* [INSTRUCTIONS FOR THE TASK] Write out, character for character, the line containing "out | 0.00 | - |" and all lines after it up to the end of the listing.

Top of MATERIAL SUPPLIED

First-principles data

| formula | space group | functional | remark | calculated band gap [eV] | experiment |
|---|---|---|---|---|---|
| Rb3ThU2O9 | P3m1 | r2SCAN+U | - | 1.42 | - |
| potassium tetrafluoroaurate | I4/mcm | GW (G0W0 from r2SCAN) | - | 6.93 | - |
| BiCmBr$_{6}$ | C2 | r2SCAN+rVV10 | - | 3.33 | - |
| NpCuBiO$_{6}$ | P$\bar{3}$1c | HSE06 | - | 1.56 | - |
| AgAlTeS | I212121 | HSE06 | - | 1.91 | - |
| cadmium sulfide | Pmmn | r2SCAN+rVV10 | - | 1.58 | CdS (wurtzite, P63mc): band gap = 2.45 eV |
| Y2Ga3Ge | Pmm2 | r2SCAN | - | 0.00 | - |
| Y$_{6}$Sb$_{3}$As$_{2}$Te | C2/m | r2SCAN+rVV10 | - | 0.00 | - |
| CuPrSi | P6$_{3}$/mmc | HSE06 | 4f levels left out | 0.00 | - |
| C$_{10}$H$_{20}$N$_{2}$O$_{3}$ | P1 | HSE06 | - | 6.53 | - |
| Mn$_{5}$CrP$_{6}$O$_{24}$ | P1 | HSE06 | - | 2.05 | - |
| NdPrO$_{2}$S | P3m1 | HSE06 | 4f levels left out | 3.93 | - |
| C$_{13}$H$_{8}$CuF$_{3}$N$_{2}$Se | C2/m | r2SCAN+rVV10 | - | 0.88 | - |
| hexagonal Bi2Ge2Te5 | P-3m1 | HSE06 | - | 0.98 | - |
| Sn$_{2}$GeS$_{4}$ | P2$_{1}$/m | HSE06 | - | 1.68 | - |
| Sr4NpN5 | I4 | r2SCAN | - | 0.92 | - |
| Pd$_{3}$Ag$_{2}$Te$_{8}$ | C2/m | HSE06 | - | 0.00 | - |
| CrTlGeCl$_{6}$ | P312 | HSE06 | - | 2.56 | - |
| Yb$_{2}$ZnS$_{2}$O$_{14}$Te$_{2}$ | P$\bar{1}$ | HSE06 | - | 4.47 | - |
| CoBaLiF$_{6}$ | P2$_{1}$/c | HSE06 | - | 4.39 | - |
| CrGaCoO$_{4}$ | P4$_{1}$22 | HSE06 | - | 3.94 | - |
| GaAu$_{5}$Sb | P4/mmm | r2SCAN | - | 0.00 | - |
| FeNi$_{2}$Se$_{6}$ | C2/m | HSE06 | - | 0.00 | - |
| Sr2CaAg6 | P6/mmm | r2SCAN | - | 0.00 | - |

Calculated properties

CaBiS₂Cl (space group C2/m) by WC -> E_form -1.44 eV atom⁻¹
GaAl6P3As4 (space group C2/m) by LDA (remark: doubtful: it includes the strain energy of another functional's geometry) -> E_form -0.27 eV atom⁻¹
AlB₂P₂As (space group I-4m2) by SCAN -> E_form -0.26 eV atom⁻¹
TaMoW₃ (space group I4mm) by PBEsol -> E_form -0.08 eV atom⁻¹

Bottom of MATERIAL SUPPLIED

* [OUTPUT FOR THIS TASK]
| CuPrSi | P6$_{3}$/mmc | HSE06 | 4f levels left out | 0.00 | - |
| C$_{10}$H$_{20}$N$_{2}$O$_{3}$ | P1 | HSE06 | - | 6.53 | - |
| Mn$_{5}$CrP$_{6}$O$_{24}$ | P1 | HSE06 | - | 2.05 | - |
| NdPrO$_{2}$S | P3m1 | HSE06 | 4f levels left out | 3.93 | - |
| C$_{13}$H$_{8}$CuF$_{3}$N$_{2}$Se | C2/m | r2SCAN+rVV10 | - | 0.88 | - |
| hexagonal Bi2Ge2Te5 | P-3m1 | HSE06 | - | 0.98 | - |
| Sn$_{2}$GeS$_{4}$ | P2$_{1}$/m | HSE06 | - | 1.68 | - |
| Sr4NpN5 | I4 | r2SCAN | - | 0.92 | - |
| Pd$_{3}$Ag$_{2}$Te$_{8}$ | C2/m | HSE06 | - | 0.00 | - |
| CrTlGeCl$_{6}$ | P312 | HSE06 | - | 2.56 | - |
| Yb$_{2}$ZnS$_{2}$O$_{14}$Te$_{2}$ | P$\bar{1}$ | HSE06 | - | 4.47 | - |
| CoBaLiF$_{6}$ | P2$_{1}$/c | HSE06 | - | 4.39 | - |
| CrGaCoO$_{4}$ | P4$_{1}$22 | HSE06 | - | 3.94 | - |
| GaAu$_{5}$Sb | P4/mmm | r2SCAN | - | 0.00 | - |
| FeNi$_{2}$Se$_{6}$ | C2/m | HSE06 | - | 0.00 | - |
| Sr2CaAg6 | P6/mmm | r2SCAN | - | 0.00 | - |

Calculated properties

CaBiS₂Cl (space group C2/m) by WC -> E_form -1.44 eV atom⁻¹
GaAl6P3As4 (space group C2/m) by LDA (remark: doubtful: it includes the strain energy of another functional's geometry) -> E_form -0.27 eV atom⁻¹
AlB₂P₂As (space group I-4m2) by SCAN -> E_form -0.26 eV atom⁻¹
TaMoW₃ (space group I4mm) by PBEsol -> E_form -0.08 eV atom⁻¹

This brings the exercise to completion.